Exercise brief | For each line below, write it out exactly as it appears.

Data provided |

First-principles data

compound  space group  system  experimental value  functional  remark  result
cuprite Cu₂O (110)/cubic InP (110) heterojunction  -  -  -  r2SCAN+rVV10 with HSE06 band edges  -  valence band offset of Cu₂O with respect to InP -0.02 eV; conduction band offset of Cu₂O with respect to InP 0.55 eV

Response to the exercise |
First-principles data

compound  space group  system  experimental value  functional  remark  result
cuprite Cu₂O (110)/cubic InP (110) heterojunction  -  -  -  r2SCAN+rVV10 with HSE06 band edges  -  valence band offset of Cu₂O with respect to InP -0.02 eV; conduction band offset of Cu₂O with respect to InP 0.55 eV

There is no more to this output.